Would you write the data out once more, exactly as it is?

→ Supplied records

*-*-*

Crystal	Space group	System	Theory	Remark	Result	experiment
TiNiGe	Pnma, No. 62	neutral titanium-on-germanium antisite defect (Ti(Ge)), 24-atom simulation cell, with respect to the elemental phases	DFT (LDA)	doubtful: it includes the strain energy of another functional's geometry	formation energy E_f 2.83 eV	-
ThGeTe	I4/mmm	(100) surface, 6.3 Å film	DFT-PBEsol	doubtful: the cells may differ in a second way, such as a distortion that only some of them made, so their differences needn't come from the stated change	specific surface energy 1.14 J m⁻²	-
TiIrO4	Cmmm, No. 65	-	PBEsol+U	-	calculated Eg 0.00 eV	-
Co3PdSi4	R3, No. 146	substitutional gallium impurity at the cobalt site (Ga(Co)), 1 out of 12	DFT-PBEsol	-	substitution energy 3.26 eV	-
spinel Si3N4	-	substitutional aluminum impurity at the silicon site (Al(Si)) (4-fold site), 1 out of 12	PBE+D3(BJ)	doubtful: it includes the strain energy of another functional's geometry	substitution energy 1.49 eV	-
NbMoS3Se	P3m1	Cl substituting for S (site 2 of 6), 16.7% Cl	optB88-vdW	-	N(E) within ~0.4 eV of EF 0.567 states/eV per atom	-
face-centered cubic Ag	-	(111) facet, 9.6 Å thin film	WC	doubtful: it includes the strain energy of another functional's geometry	specific surface energy 1.00 J m⁻²	Ag (Fm-3m): mean surface energy 1.12 J/m² (at the melting point)
RuCoNi2Si8	R-3m	-	DFT-r2SCAN	-	volume per atom 13.3 Å³ per atom	-
W2ReMoS7Se	Pm, No. 6	-	MACE-MPA-0 (machine-learned potential)	doubtful: it includes the strain energy of another functional's geometry	ΔHf -0.67 eV atom⁻¹	-
Ta2NiS5	Cmcm	sheet, 1 layer	rev-vdW-DF2	-	work function Φ 5.65 eV	-
Au4In3Sn	Pmm2, No. 25	substitutional silver impurity at the gold site (Ag(Au)) (next to 2 Au, 3 In and 4 Sn), x_Ag = 12.5%	revPBE	-	N(E) within ~0.4 eV of EF 0.328 states/eV per atom	-
W2MoS3Se3	Cm, No. 8	-	PBE+D3(BJ)	doubtful	effective mass of electrons 0.55 mₑ	-
anatase IrO2	-	(001) facet, 7.2 Å thin film	DFT-PBEsol	-	N(E) within ~0.2 eV of EF 0.818 states/eV per atom	-
TiSiN2O	Cc, No. 9	(010) facet, 8.7 Å thin film	MACE-MPA-0 (machine-learned potential)	-	specific surface energy 1.25 J m⁻²	-
BaNCSCl	P2_1/m, No. 11	substitutional arsenic impurity at the carbon site (As(C)), x_As = 25%	DFT-PBEsol	-	calculated width of the largest electronic gap close to EF 1.397 eV; calculated energy gap between occupied and unoccupied states 0.511 eV	-
TiNiSi2	Pmmn, No. 59	(100) facet, 7.7 Å thin film	PET-OMat-S (machine-learned potential)	-	specific surface energy 1.28 J m⁻²	-
ilmenite NaBiO3	R-3	(11-20) surface, 5.6 Å film	DFT-HSE06	-	calculated Eg 2.53 eV	bulk NaBiO3 (R-3): band gap 2.53 eV
TaW6	Fmmm	-	EAM (force field)	-	bulk elastic modulus 290 GPa	-
GeTiO4	Cmmm, No. 65	neutral vacant titanium site (Va(Ti)), 24-atom simulation cell, with respect to the elemental phases	DFT-PBEsol	-	formation energy E_f 14.90 eV	-
Ni3S4	I41/amd	Ga substituting for Ni (6-fold site), 1 in 12	DFT-PBEsol	-	N(E) within ~0.4 eV of EF 0.560 states/eV per atom	-
CdZnO2	P3m1, No. 156	-	DFT-PBE	doubtful: the gap is so narrow that the bands may be crossed or inverted	calculated min. direct gap 0.029 eV	-
Co3Ag	Pm-3m, No. 221	-	MACE-MPA-0 (machine-learned potential)	-	Voigt–Reuss–Hill shear modulus 73.41 GPa; modulus of elasticity (Hill average) 192.2 GPa; highest Γ-point phonon frequency of the simulation cell 222.2 cm^-1; Voigt-Reuss-Hill Poisson ratio ν_VRH 0.309; longitudinal wave velocity of the polycrystalline aggregate 5.325 km/s; S-wave velocity of the polycrystalline material 2.801 km/s	-
AlCl3	C2/m, No. 12	-	vdW-DF-cx	-	calculated min. direct gap 5.014 eV	-
SnSe2	P6222	(10-11) surface, 10.1 Å film	DFT-HSE06	doubtful: the cells may differ in a second way, such as a distortion that only some of them made, so their differences needn't come from the stated change	IP 6.48 eV	-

*-*-*

→ Exercise result
Crystal	Space group	System	Theory	Remark	Result	experiment
TiNiGe	Pnma, No. 62	neutral titanium-on-germanium antisite defect (Ti(Ge)), 24-atom simulation cell, with respect to the elemental phases	DFT (LDA)	doubtful: it includes the strain energy of another functional's geometry	formation energy E_f 2.83 eV	-
ThGeTe	I4/mmm	(100) surface, 6.3 Å film	DFT-PBEsol	doubtful: the cells may differ in a second way, such as a distortion that only some of them made, so their differences needn't come from the stated change	specific surface energy 1.14 J m⁻²	-
TiIrO4	Cmmm, No. 65	-	PBEsol+U	-	calculated Eg 0.00 eV	-
Co3PdSi4	R3, No. 146	substitutional gallium impurity at the cobalt site (Ga(Co)), 1 out of 12	DFT-PBEsol	-	substitution energy 3.26 eV	-
spinel Si3N4	-	substitutional aluminum impurity at the silicon site (Al(Si)) (4-fold site), 1 out of 12	PBE+D3(BJ)	doubtful: it includes the strain energy of another functional's geometry	substitution energy 1.49 eV	-
NbMoS3Se	P3m1	Cl substituting for S (site 2 of 6), 16.7% Cl	optB88-vdW	-	N(E) within ~0.4 eV of EF 0.567 states/eV per atom	-
face-centered cubic Ag	-	(111) facet, 9.6 Å thin film	WC	doubtful: it includes the strain energy of another functional's geometry	specific surface energy 1.00 J m⁻²	Ag (Fm-3m): mean surface energy 1.12 J/m² (at the melting point)
RuCoNi2Si8	R-3m	-	DFT-r2SCAN	-	volume per atom 13.3 Å³ per atom	-
W2ReMoS7Se	Pm, No. 6	-	MACE-MPA-0 (machine-learned potential)	doubtful: it includes the strain energy of another functional's geometry	ΔHf -0.67 eV atom⁻¹	-
Ta2NiS5	Cmcm	sheet, 1 layer	rev-vdW-DF2	-	work function Φ 5.65 eV	-
Au4In3Sn	Pmm2, No. 25	substitutional silver impurity at the gold site (Ag(Au)) (next to 2 Au, 3 In and 4 Sn), x_Ag = 12.5%	revPBE	-	N(E) within ~0.4 eV of EF 0.328 states/eV per atom	-
W2MoS3Se3	Cm, No. 8	-	PBE+D3(BJ)	doubtful	effective mass of electrons 0.55 mₑ	-
anatase IrO2	-	(001) facet, 7.2 Å thin film	DFT-PBEsol	-	N(E) within ~0.2 eV of EF 0.818 states/eV per atom	-
TiSiN2O	Cc, No. 9	(010) facet, 8.7 Å thin film	MACE-MPA-0 (machine-learned potential)	-	specific surface energy 1.25 J m⁻²	-
BaNCSCl	P2_1/m, No. 11	substitutional arsenic impurity at the carbon site (As(C)), x_As = 25%	DFT-PBEsol	-	calculated width of the largest electronic gap close to EF 1.397 eV; calculated energy gap between occupied and unoccupied states 0.511 eV	-
TiNiSi2	Pmmn, No. 59	(100) facet, 7.7 Å thin film	PET-OMat-S (machine-learned potential)	-	specific surface energy 1.28 J m⁻²	-
ilmenite NaBiO3	R-3	(11-20) surface, 5.6 Å film	DFT-HSE06	-	calculated Eg 2.53 eV	bulk NaBiO3 (R-3): band gap 2.53 eV
TaW6	Fmmm	-	EAM (force field)	-	bulk elastic modulus 290 GPa	-
GeTiO4	Cmmm, No. 65	neutral vacant titanium site (Va(Ti)), 24-atom simulation cell, with respect to the elemental phases	DFT-PBEsol	-	formation energy E_f 14.90 eV	-
Ni3S4	I41/amd	Ga substituting for Ni (6-fold site), 1 in 12	DFT-PBEsol	-	N(E) within ~0.4 eV of EF 0.560 states/eV per atom	-
CdZnO2	P3m1, No. 156	-	DFT-PBE	doubtful: the gap is so narrow that the bands may be crossed or inverted	calculated min. direct gap 0.029 eV	-
Co3Ag	Pm-3m, No. 221	-	MACE-MPA-0 (machine-learned potential)	-	Voigt–Reuss–Hill shear modulus 73.41 GPa; modulus of elasticity (Hill average) 192.2 GPa; highest Γ-point phonon frequency of the simulation cell 222.2 cm^-1; Voigt-Reuss-Hill Poisson ratio ν_VRH 0.309; longitudinal wave velocity of the polycrystalline aggregate 5.325 km/s; S-wave velocity of the polycrystalline material 2.801 km/s	-
AlCl3	C2/m, No. 12	-	vdW-DF-cx	-	calculated min. direct gap 5.014 eV	-
SnSe2	P6222	(10-11) surface, 10.1 Å film	DFT-HSE06	doubtful: the cells may differ in a second way, such as a distortion that only some of them made, so their differences needn't come from the stated change	IP 6.48 eV	-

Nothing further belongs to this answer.